■ WHAT THE EXERCISE ASKS:
Take the lines below from the first through the one that contains "(141) Ba2SiSe2O2 surface" and copy them exactly.

Start of RECORDS

Learned estimates of DFT results (not simulated directly):

compound & space group & case & theory & remark & result \\
\hline
(141) Ba2SiSe2O2 surface & Ibam & - & ML-r2SCAN meta-GGA & - & ionization energy 4.59 eV \\
fcc Au & - & dilute Ga impurity & ML-r2SCAN meta-GGA & - & heat of solution from its element -0.22 eV \\
NaSn3 & Pc & neutral Vac_{Sn} defect, Sn-rich chemical potentials & ML-r2SCAN meta-GGA & - & formation energy 0.76 eV \\
TiPd14In & P4/mmm & - & ML-DFT (PBEsol) & - & bulk modulus 195 GPa \\
glassy Si–As–Se (40 at.% Si, 27 at.% As and 33 at.% Se) & - & - & ML-r²SCAN with HSE06's shift & a learned potential made the glass; this method failed a lab check & estimated Tauc gap 1.71 eV \\
CoTiF6 & Cmmm & - & ML-r²SCAN+U & - & estimated band gap 2.89 eV \\
CdZnTe2(001) contacted by NiSi2 & - & - & ML-r2SCAN meta-GGA & - & interface energy 0.97 J/m² \\
interface between NiAl(110) and MgAl2O4(001) & - & - & ML-r²SCAN+rVV10 & this method failed a lab check & work of separation 0.65 J/m² \\
ZnAlON & Pca21 & Al vacancy & ML-HSE06 hybrid DFT & further charges may be stable & transition level above valence band (0/-1) 2.17 eV \\
WS2 monolayer covered by amorphous Hf0.7Tm0.3O1.85 & - & - & ML-r²SCAN with hybrid band edges & a learned potential made the glass; this method failed a lab check; 4f levels left out & electron barrier 2.29 eV \\
interface between CuPd(110) and Al-ended LiAlO2(101) & - & - & ML-r²SCAN+rVV10 with HSE06 band edges & - & electron barrier 3.56 eV \\
V3Ga6Fe3Mo4Pt15 & Cmmm & - & ML-r2SCAN meta-GGA & - & shear modulus 96 GPa \\
BaGeO3 & C2/c & Sb_{Ge} defect & ML-HSE06 hybrid DFT & further charges may be stable & transition level above valence band (0/-1) 3.49 eV \\
(103) Mn4Ni15Zn surface & P4/mmm & - & ML-r2SCAN meta-GGA & - & surface energy 2.36 J/m2 \\
BaCaGe2P2 & P-3m1 & - & ML-HSE06 hybrid DFT & - & estimated band gap 0.00 eV \\
glassy Al0.59Bi0.26Te0.15Ox & - & - & ML-r2SCAN meta-GGA & a learned potential made the glass & static dielectric constant 14.0 \\
interface between Os(0001) and Pd-ended PdCoO2(0001) & - & - & ML-r²SCAN+rVV10 & this method failed a lab check & work of separation 5.34 J/m² \\
MoS2(0001) [P6_3/mmc] grown on InTaO4(010) [P2/c] & - & - & ML-r²SCAN+rVV10 with HSE06 band edges & - & valence offset (film less substrate) 2.07 eV \\
PbTi0.75Hf0.25O3/Sr0.5Pb0.5Sn0.25Ti0.75O3 interface on a (001) AgNbO3 substrate & - & - & an ML model of a dielectric-dependent hybrid + spin-orbit coupling & this method failed a lab check & electron barrier from the first layer into the second 0.14 eV \\
K-doped Au at 550 K & - & - & ML-r2SCAN meta-GGA & - & free energy of segregation to grain boundaries -0.98 eV \\
(10-12) Hf5Al5In4P3N3 surface & P-3m1 & - & an ML model of the study of adsorption in HSE06 (starting from r²SCAN's structures) & - & adsorption energy of H by HSE06 -0.55 eV \\
K2Mn3CoP5H4O16 & R-3m & - & ML-r²SCAN+U & without LO-TO splitting & highest zone-center phonon frequency 2622 cm-1 \\
MgNb2O6 & P2_1/c & temperature: 300 K & ML-r2SCAN meta-GGA & - & isotopically pure lattice thermal conductivity 4.9 W/(m K) \\
BaMo4O8(PO4)2 & I-42m & interstitial H & ML-r²SCAN with HSE06 band edges & further charges may be stable & transition level above valence band (0/-1) 2.80 eV \\
FeCu3Be2 & P4/mmm & (110) surface & ML-r2SCAN meta-GGA & - & work function 4.87 eV \\
Mo5Ge3(110) [I4/mcm] contact on Cu3AsS4(010) [Pmn2_1] & - & - & ML-r²SCAN+rVV10 with HSE06 band edges & this method failed a lab check & electron barrier 0.43 eV \\
glassy yttrium lutetium oxide (Lu/(Y+Lu) = 0.24) & - & - & ML-r²SCAN+rVV10 & a learned potential made the glass & formation energy -3.77 eV/atom \\
crystalline Zr3ScC4 on amorphous ZrO2 & - & - & ML-r2SCAN meta-GGA & a learned potential made the glass; this method failed a lab check & effective work function 3.63 eV \\
(02-21) Ca2IrAl surface & R3m & - & ML-DFT (PBEsol) & - & work function 3.00 eV \\
(110) Mn2C surface & Pbcn & - & ML-r2SCAN meta-GGA & - & work function 3.71 eV \\
Li2HfF6 & P-31m & F on Hf's site, in the growth that favours it most & ML-r²SCAN with HSE06 band edges & further charges may be stable & formation energy with Fermi level in mid gap 2.32 eV \\
Cu & Fm-3m & dilute Ta solute & ML-r2SCAN meta-GGA & - & heat of solution from its element 1.39 eV \\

Approximate values from a learned model

Task: estimate the ML model of the study of adsorption in HSE06+D4 (starting from r2SCAN's structures) result for La12RuIr6 (3-1-21) in R-3, #148.
Answer: OH adsorption energy (HSE06+D4) -2.27 eV

Q: What does an ML model of the study of adsorption in HSE06+D4 (starting from r2SCAN+rVV10's structures) give for ZrAl2 (101) in I4_1/amd, #141?
A: The CO adsorption energy (HSE06+D4) is -2.03 eV.

Task: estimate the ML-RPBE result for La4RhPd (101) in P4/mcc, #124.
Answer: E_ads(O) from RPBE -3.01 eV

Q: What does ML-RPBE give for HfTi2C3 (10-12) in P-3m1, #164?
A: The E_ads(H) from RPBE is -0.55 eV.

Q: What does ML-RPBE give for Ag3Au3In (12-31) in P6_3/m, #176?
A: The ΔE_COOH* (RPBE) is 0.14 eV.

Q: What does ML-r2SCAN give for Ta2NbGe (130) in Cmcm, #63?
A: The r2SCAN-calculated hydrogen adsorption energy ΔE_H is -1.31 eV.

Q: What does an ML model of the study of adsorption in HSE06 (starting from r2SCAN's structures) give for the (31-1) surface of Pt3Sn4 in C2/m?
A: The HSE06-calculated nitrogen adsorption energy ΔE_N is 1.69 eV.

Q: What does an ML model of the study of adsorption in HSE06+D4 (starting from r2SCAN's structures) give for the (100) surface of Ni2Pt3O8 in C2/m?
A: The CO adsorption energy (HSE06+D4) is -0.94 eV.

Q: What does ML-RPBE give for Al3PdSb7 (100) in P2_1/m, #11?
A: The E_ads(N) from RPBE is 0.48 eV.

Task: estimate the ML-RPBE result for CrAu5 (110) in Cmmm, #65.
Answer: E_ads(H) from RPBE 0.25 eV

Task: estimate the ML-RPBE result for Ti17Si7 (001) in I422, #97.
Answer: E_ads(H) from RPBE -1.03 eV

Q: What does ML-r2SCAN give for the (120) surface of Ir5CdP in Pmn21?
A: The r²SCAN adsorption energy of NH3 is -1.17 eV.

Task: estimate the ML-RPBE result for Gd2Ni (001) in I4/mmm, #139.
Answer: E_ads(Cl) from RPBE -2.60 eV

Task: estimate the ML-BEEF-vdW, on RPBE's structures result for fcc Ge (111).
Answer: BEEF-vdW oxygen adsorption energy E_ads 0.29 eV

Task: estimate the ML-RPBE result for the (110) surface of Co2FeAl in Fm-3m.
Answer: ΔE_CO* (RPBE) -1.70 eV

Task: estimate the ML-RPBE result for TiTaRh2 (101) in P4/mmm, #123.
Answer: E_ads(H) from RPBE -0.66 eV

Q: What does an ML model of the study of adsorption in HSE06+D4 (starting from r2SCAN's structures) give for MgZrO3 (0001) in R-3, #148?
A: The S adsorption energy (HSE06+D4) is 1.46 eV.

Task: estimate the ML-r2SCAN result for Zr4Fe4Si7 (101) in I4/mmm, #139.
Answer: r²SCAN adsorption energy of OH -2.13 eV

Q: What does ML-RPBE give for the (001) surface of Ti3Ru2Pd2 in I4/mmm?
A: The ΔE_CO* (RPBE) is -0.71 eV.

Task: estimate the ML-RPBE result for Cu3Sn (110) in Cmcm, #63.
Answer: E_ads(H) from RPBE -0.07 eV

Q: What does ML-RPBE give for Mg3PtAu6 (101) in P2_1/m, #11?
A: The E_ads(H) from RPBE is -0.11 eV.

Q: What does ML-RPBE give for RuRhGa2 (110) in Pmc2_1, #26?
A: The E_ads(N) from RPBE is 0.24 eV.

Q: What does an ML model of the study of adsorption in HSE06+D4 (starting from r2SCAN's structures) give for the (112) surface of CrRh3 in I4/mmm?
A: The N adsorption energy (HSE06+D4) is -0.87 eV.

Q: What does an ML model of the study of adsorption in HSE06+D4 (starting from r2SCAN's structures) give for Li3Ag7P4 (100) in C2/m, #12?
A: The O adsorption energy (HSE06+D4) is 0.11 eV.

Q: What does ML-RPBE give for La2Te3 (010) in C2/m, #12?
A: The E_ads(N) from RPBE is 0.94 eV.

Task: estimate the ML-RPBE result for Pt4Al (110) in P4/m, #83.
Answer: ΔE_OH* (RPBE) 0.09 eV

Task: estimate the ML model of the study of adsorption in HSE06 (starting from r2SCAN+rVV10's structures) result for NbNi3 (100) in Pm-3m, #221.
Answer: HSE06-calculated hydrogen adsorption energy ΔE_H -0.83 eV

Q: What does ML-RPBE give for PtAuSe4 (100) in P2/m, #10?
A: The E_ads(H) from RPBE is 0.16 eV.

Q: What does ML-r2SCAN give for TaMo2 (311) in Fd-3m, #227?
A: The r²SCAN adsorption energy of CO is -2.86 eV.

Q: What does ML-RPBE give for TaLi2Te2 (100) in Pnma, #62?
A: The E_ads(N) from RPBE is 0.04 eV.

Task: estimate the ML model of the study of adsorption in HSE06+D4 (starting from r2SCAN's structures) result for Lu2Te3 (11-2) in C2/m, #12.
Answer: H adsorption energy (HSE06+D4) 0.98 eV

Q: What does ML-RPBE give for MgS (111) in F-43m, #216?
A: The E_ads(Cl) from RPBE is 0.10 eV.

End of RECORDS

■ TASK SOLUTION:
Learned estimates of DFT results (not simulated directly):

compound & space group & case & theory & remark & result \\
\hline
(141) Ba2SiSe2O2 surface & Ibam & - & ML-r2SCAN meta-GGA & - & ionization energy 4.59 eV \\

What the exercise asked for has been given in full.